→ Task: Going down the data below, set down exactly the line with "# ML estimates" and each line after it through the line with "We ran ML-r2SCAN on orthorhombic Ba4RhPaO8"; no other lines.

[Stored records]
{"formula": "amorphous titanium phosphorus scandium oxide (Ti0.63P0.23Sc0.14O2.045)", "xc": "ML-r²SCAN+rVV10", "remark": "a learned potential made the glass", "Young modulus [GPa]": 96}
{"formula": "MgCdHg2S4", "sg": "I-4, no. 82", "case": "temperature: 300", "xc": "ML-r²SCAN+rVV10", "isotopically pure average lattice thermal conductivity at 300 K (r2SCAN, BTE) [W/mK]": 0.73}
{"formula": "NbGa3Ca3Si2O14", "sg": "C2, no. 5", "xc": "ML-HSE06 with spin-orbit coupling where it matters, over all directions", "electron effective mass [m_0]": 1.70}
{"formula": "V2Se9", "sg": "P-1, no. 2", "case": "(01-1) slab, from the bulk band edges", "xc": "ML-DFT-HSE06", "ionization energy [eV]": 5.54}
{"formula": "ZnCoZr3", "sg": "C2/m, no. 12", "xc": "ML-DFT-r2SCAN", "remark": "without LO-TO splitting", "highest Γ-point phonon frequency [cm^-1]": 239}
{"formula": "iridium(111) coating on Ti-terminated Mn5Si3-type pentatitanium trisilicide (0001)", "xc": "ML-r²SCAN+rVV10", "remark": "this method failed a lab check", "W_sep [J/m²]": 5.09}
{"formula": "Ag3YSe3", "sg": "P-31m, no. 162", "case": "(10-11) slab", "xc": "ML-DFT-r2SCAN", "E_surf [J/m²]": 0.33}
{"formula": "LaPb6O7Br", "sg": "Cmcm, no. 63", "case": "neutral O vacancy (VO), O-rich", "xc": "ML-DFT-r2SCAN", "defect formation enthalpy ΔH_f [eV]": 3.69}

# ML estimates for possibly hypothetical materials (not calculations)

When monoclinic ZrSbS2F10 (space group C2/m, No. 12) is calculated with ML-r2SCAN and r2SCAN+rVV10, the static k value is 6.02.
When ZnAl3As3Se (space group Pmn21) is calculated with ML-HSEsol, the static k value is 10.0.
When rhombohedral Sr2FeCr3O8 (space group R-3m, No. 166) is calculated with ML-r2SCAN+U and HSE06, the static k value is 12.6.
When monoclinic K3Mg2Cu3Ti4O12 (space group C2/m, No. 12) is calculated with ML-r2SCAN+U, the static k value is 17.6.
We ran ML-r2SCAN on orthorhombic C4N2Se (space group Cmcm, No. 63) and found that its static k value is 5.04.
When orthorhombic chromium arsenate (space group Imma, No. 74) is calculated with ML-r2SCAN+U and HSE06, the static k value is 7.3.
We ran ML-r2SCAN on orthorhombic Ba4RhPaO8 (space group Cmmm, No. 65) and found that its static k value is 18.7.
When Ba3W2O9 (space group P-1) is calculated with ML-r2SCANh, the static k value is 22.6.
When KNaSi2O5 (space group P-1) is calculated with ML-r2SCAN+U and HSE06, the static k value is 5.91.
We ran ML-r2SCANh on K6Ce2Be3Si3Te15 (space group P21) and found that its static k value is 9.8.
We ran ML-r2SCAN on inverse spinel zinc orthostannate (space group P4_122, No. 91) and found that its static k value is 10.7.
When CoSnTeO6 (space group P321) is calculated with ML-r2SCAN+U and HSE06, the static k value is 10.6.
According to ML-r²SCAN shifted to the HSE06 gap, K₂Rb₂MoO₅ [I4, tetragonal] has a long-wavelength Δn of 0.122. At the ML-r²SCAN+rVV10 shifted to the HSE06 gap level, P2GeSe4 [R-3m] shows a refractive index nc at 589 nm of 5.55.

→ Solution for this task:
# ML estimates for possibly hypothetical materials (not calculations)

When monoclinic ZrSbS2F10 (space group C2/m, No. 12) is calculated with ML-r2SCAN and r2SCAN+rVV10, the static k value is 6.02.
When ZnAl3As3Se (space group Pmn21) is calculated with ML-HSEsol, the static k value is 10.0.
When rhombohedral Sr2FeCr3O8 (space group R-3m, No. 166) is calculated with ML-r2SCAN+U and HSE06, the static k value is 12.6.
When monoclinic K3Mg2Cu3Ti4O12 (space group C2/m, No. 12) is calculated with ML-r2SCAN+U, the static k value is 17.6.
We ran ML-r2SCAN on orthorhombic C4N2Se (space group Cmcm, No. 63) and found that its static k value is 5.04.
When orthorhombic chromium arsenate (space group Imma, No. 74) is calculated with ML-r2SCAN+U and HSE06, the static k value is 7.3.
We ran ML-r2SCAN on orthorhombic Ba4RhPaO8 (space group Cmmm, No. 65) and found that its static k value is 18.7.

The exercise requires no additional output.